* **What to do**
From the first line of the data below, copy each line up to the one containing "atoms) 74.0 % |", and include that line too.

* **Excerpted records**
DFT results

| formula | space group | system | method | remark | result |
|---|---|---|---|---|---|
| cubic IrAl | Pm-3m | free-standing [100] NW (diameter 1.17 nm), 24 atoms/cell, cell formula Al12Ir12, 300 K, I ∥ wire axis, site-projected within atomic spheres | r2SCAN meta-GGA | - | share of the ballistic conductance (on the undercoordinated atoms) 74.0 % |
| cubic copper | Fm-3m | substrate-free layer, 1.77 nm thick, parallel to the (110) plane, decomposed using atomic-sphere projections, conduction along [1-10] at 300 K, film of 14 atomic planes | r2SCAN meta-GGA | - | share of the ballistic conductance (layer 7 from the top) 7.3 % |
| TiAl | P4/mmm | free-standing 1.83 nm thick (001) film, indices of the four-atom cell, 9 atomic layers, both faces Al-terminated, 300 K, current along [1-10], by projection on atomic spheres | r2SCAN meta-GGA | - | share of the ballistic conductance (layer 1 from the top, Al) 1.9 %; share of the ballistic conductance (layer 2 from the top, Ti) 18.7 %; share of the ballistic conductance (layer 3 from the top, Al) 1.2 %; share of the ballistic conductance (layer 4 from the top, Ti) 27.5 %; share of the ballistic conductance (layer 5 from the top, Al) 1.4 % |
| cubic elemental silver | Fm-3m | free-standing [110] NW (diameter 1.32 nm), resolved by projection on spheres around the atoms, axial current, 300 K, 23 atoms in the 1D unit cell | r2SCAN meta-GGA | - | share of the ballistic conductance (on the undercoordinated atoms) 62.0 % |
| tetragonal moly disilicide | I4/mmm | free-standing [100] NW (diameter 1.06 nm), 21 atoms/cell, cell formula Mo7Si14, 300 K, I ∥ wire axis, site-projected within atomic spheres | r2SCAN meta-GGA | magnetic here, unlike the bulk, perhaps spuriously; functionals differ widely on its moments; its moments gain little, and may vanish with more k-points | share of the ballistic conductance (on the undercoordinated atoms) 83.0 % |
| orthorhombic nickel monosilicide | Pnma | substrate-free layer, 0.84 nm thick, parallel to the (001) plane, 12 atomic layers thick, terminated on each side by Si 0.59 Å above the next Ni plane before relaxation, ordered top-side F adsorption at 5.9×10¹⁴ atoms/cm², [010] transport at 300 K, resolved by projection onto atom-centered spheres | r2SCAN meta-GGA | - | share of the ballistic conductance (layer 12 from the top, Si) 5.4 % |
| hexagonal osmium | P6_3/mmc | substrate-free layer, 0.86 nm thick, parallel to the (0001) plane, decomposed using atomic-sphere projections, conduction along [11-20] at 300 K, film of 4 atomic planes | r2SCAN meta-GGA | - | share of the ballistic conductance (layer 1 from the top) 30.5 %; share of the ballistic conductance (layer 2 from the top) 19.5 % |
| hexagonal molybdenum monophosphide | P-6m2 | substrate-free layer, 1.78 nm thick, parallel to the (11-20) plane, decomposed using atomic-sphere projections, conduction along [0001] at 300 K, film of 11 atomic planes | r2SCAN meta-GGA | magnetic here, unlike the bulk, perhaps spuriously; functionals differ widely on its moments | share of the ballistic conductance (layer 1 from the top, Mo/P) 12.0 %; share of the ballistic conductance (layer 2 from the top, Mo/P) 8.8 %; share of the ballistic conductance (layer 3 from the top, Mo/P) 7.5 %; share of the ballistic conductance (layer 4 from the top, Mo/P) 9.4 %; share of the ballistic conductance (layer 5 from the top, Mo/P) 8.7 %; share of the ballistic conductance (layer 6 from the top, Mo/P) 7.2 % |
| cubic ruthenium monoaluminide | Pm-3m | substrate-free layer, 1.9 nm thick, parallel to the (110) plane, 9 layers of atoms, upper face decorated with ordered hydrogen adatoms (7.9 nm⁻²), J ∥ [001], T = 300 K, decomposed by projected weight in spheres around the atoms | r2SCAN meta-GGA | a slightly lower magnetic state may exist | share of the ballistic conductance (layer 6 from the top, Al/Ru) 11.6 %; share of the ballistic conductance (layer 7 from the top, Al/Ru) 10.3 %; share of the ballistic conductance (layer 8 from the top, Al/Ru) 10.9 %; share of the ballistic conductance (layer 9 from the top, Al/Ru) 13.9 % |
| tetragonal tungsten silicide | I4/mmm | substrate-free layer, 1.78 nm thick, parallel to the (101) plane, 18-atomic-layer slab, Si-terminated on both sides, unrelaxed spacing of 0.99 Å to the subsurface W layer, T = 300 K, transport along [010], projected onto atomic spheres | r2SCAN meta-GGA | - | share of the ballistic conductance (layer 1 from the top, Si) 3.4 %; share of the ballistic conductance (layer 2 from the top, W) 21.4 %; share of the ballistic conductance (layer 3 from the top, Si) 0.9 %; share of the ballistic conductance (layer 4 from the top, Si) 1.2 %; share of the ballistic conductance (layer 5 from the top, W) 13.5 %; share of the ballistic conductance (layer 6 from the top, Si) 0.8 % |
| cubic rhodium aluminide | Pm-3m | free-standing [110] NW (diameter 0.98 nm), 24 atoms/cell, cell formula Al12Rh12, 300 K, I ∥ wire axis, site-projected within atomic spheres | r2SCAN meta-GGA | - | share of the ballistic conductance (on the undercoordinated atoms) 91.0 % |
| hexagonal ruthenium metal | P6_3/mmc | substrate-free layer, 1.17 nm thick, parallel to the (10-10) plane, 10 atomic layers thick, both surfaces Ru-terminated and cut 0.78 Å above the subsurface layer, ordered O overlayer of 8.7 atoms nm⁻² on top, T = 300 K, current in the [1-210] direction, atomic-sphere projection | r2SCAN meta-GGA | magnetic here, unlike the bulk, perhaps spuriously; functionals differ widely on its moments | share of the ballistic conductance (on the adsorbed O) 2.1 %; share of the ballistic conductance (layer 1 from the top) 12.8 %; share of the ballistic conductance (layer 2 from the top) 10.1 %; share of the ballistic conductance (layer 3 from the top) 10.9 %; share of the ballistic conductance (layer 4 from the top) 8.6 %; share of the ballistic conductance (layer 5 from the top) 8.1 % |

* **Answer for the task**
DFT results

| formula | space group | system | method | remark | result |
|---|---|---|---|---|---|
| cubic IrAl | Pm-3m | free-standing [100] NW (diameter 1.17 nm), 24 atoms/cell, cell formula Al12Ir12, 300 K, I ∥ wire axis, site-projected within atomic spheres | r2SCAN meta-GGA | - | share of the ballistic conductance (on the undercoordinated atoms) 74.0 % |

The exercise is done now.